#### Try it
Find the lines of the listing that contain the string "work", and return them.

#### Source information
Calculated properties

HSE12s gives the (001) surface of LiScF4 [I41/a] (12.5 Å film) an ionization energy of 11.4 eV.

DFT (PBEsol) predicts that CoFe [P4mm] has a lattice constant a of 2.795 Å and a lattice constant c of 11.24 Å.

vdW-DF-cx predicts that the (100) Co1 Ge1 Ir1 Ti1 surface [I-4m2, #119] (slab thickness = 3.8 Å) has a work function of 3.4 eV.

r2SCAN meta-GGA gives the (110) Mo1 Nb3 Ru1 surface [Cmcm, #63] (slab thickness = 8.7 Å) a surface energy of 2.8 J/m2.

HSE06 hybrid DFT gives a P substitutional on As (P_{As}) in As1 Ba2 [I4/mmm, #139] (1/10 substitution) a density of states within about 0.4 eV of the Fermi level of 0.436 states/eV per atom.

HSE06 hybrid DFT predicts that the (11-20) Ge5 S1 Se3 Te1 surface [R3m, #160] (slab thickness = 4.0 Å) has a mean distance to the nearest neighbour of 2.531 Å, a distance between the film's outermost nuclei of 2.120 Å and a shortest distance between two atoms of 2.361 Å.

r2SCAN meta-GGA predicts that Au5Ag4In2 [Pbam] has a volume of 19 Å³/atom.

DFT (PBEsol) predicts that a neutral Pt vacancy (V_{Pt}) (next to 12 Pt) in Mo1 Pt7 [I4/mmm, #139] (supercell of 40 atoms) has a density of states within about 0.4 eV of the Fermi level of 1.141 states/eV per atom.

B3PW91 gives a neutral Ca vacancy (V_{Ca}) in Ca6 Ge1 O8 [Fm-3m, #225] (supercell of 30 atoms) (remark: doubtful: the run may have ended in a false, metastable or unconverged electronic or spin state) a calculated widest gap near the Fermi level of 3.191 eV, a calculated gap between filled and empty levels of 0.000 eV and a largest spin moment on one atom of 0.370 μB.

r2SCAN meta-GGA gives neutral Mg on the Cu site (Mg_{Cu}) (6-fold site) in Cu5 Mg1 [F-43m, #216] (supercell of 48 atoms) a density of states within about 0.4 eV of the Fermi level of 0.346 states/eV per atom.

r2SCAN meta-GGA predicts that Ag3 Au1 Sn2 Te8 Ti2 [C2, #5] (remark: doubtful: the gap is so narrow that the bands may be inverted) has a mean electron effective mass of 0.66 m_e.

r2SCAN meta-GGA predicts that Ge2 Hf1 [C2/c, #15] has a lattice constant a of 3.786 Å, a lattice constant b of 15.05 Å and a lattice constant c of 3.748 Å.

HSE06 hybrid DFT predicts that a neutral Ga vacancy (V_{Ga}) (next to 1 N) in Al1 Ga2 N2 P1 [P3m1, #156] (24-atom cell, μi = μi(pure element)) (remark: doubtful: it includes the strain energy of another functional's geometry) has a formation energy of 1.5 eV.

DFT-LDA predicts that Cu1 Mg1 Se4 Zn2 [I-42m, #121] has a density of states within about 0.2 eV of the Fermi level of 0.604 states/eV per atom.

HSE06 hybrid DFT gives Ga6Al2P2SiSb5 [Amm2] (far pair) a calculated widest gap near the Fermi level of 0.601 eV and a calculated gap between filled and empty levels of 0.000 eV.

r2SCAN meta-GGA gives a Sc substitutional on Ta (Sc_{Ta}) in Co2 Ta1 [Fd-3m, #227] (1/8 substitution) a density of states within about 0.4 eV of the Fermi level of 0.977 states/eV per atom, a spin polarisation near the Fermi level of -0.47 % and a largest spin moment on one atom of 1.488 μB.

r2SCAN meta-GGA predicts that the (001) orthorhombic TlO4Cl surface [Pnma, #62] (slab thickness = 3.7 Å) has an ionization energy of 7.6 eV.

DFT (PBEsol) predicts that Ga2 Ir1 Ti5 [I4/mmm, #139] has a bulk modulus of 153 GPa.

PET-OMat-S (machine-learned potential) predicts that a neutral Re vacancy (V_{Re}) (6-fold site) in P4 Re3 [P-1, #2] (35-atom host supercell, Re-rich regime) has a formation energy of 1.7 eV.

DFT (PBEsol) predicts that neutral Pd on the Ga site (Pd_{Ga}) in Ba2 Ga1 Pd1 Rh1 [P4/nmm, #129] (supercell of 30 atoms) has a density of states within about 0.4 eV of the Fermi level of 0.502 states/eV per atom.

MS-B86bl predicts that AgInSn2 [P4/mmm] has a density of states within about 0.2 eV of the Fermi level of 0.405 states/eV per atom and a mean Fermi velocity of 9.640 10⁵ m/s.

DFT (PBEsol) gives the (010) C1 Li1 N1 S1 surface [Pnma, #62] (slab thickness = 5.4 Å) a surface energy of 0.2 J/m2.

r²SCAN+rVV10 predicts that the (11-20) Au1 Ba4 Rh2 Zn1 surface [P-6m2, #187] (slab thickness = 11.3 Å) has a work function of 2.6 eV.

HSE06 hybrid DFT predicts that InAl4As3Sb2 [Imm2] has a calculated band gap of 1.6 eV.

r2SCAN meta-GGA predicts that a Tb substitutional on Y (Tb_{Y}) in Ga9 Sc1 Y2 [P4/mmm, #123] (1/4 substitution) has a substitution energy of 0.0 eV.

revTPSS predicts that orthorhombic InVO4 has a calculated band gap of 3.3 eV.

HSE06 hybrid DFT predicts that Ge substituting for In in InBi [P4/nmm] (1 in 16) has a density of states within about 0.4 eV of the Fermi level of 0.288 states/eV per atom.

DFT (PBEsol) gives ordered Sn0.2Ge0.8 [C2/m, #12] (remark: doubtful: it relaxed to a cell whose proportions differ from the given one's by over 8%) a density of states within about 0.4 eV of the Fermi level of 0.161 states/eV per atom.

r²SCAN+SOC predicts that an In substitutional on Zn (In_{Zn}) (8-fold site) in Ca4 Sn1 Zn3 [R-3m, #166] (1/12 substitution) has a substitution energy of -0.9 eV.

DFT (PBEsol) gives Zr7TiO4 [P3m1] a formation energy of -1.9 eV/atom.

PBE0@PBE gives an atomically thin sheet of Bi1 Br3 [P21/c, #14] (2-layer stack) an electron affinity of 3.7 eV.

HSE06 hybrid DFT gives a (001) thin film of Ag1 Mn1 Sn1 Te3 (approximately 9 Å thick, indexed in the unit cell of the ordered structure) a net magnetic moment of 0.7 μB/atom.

#### Solution for this exercise
vdW-DF-cx predicts that the (100) Co1 Ge1 Ir1 Ti1 surface [I-4m2, #119] (slab thickness = 3.8 Å) has a work function of 3.4 eV.
r²SCAN+rVV10 predicts that the (11-20) Au1 Ba4 Rh2 Zn1 surface [P-6m2, #187] (slab thickness = 11.3 Å) has a work function of 2.6 eV.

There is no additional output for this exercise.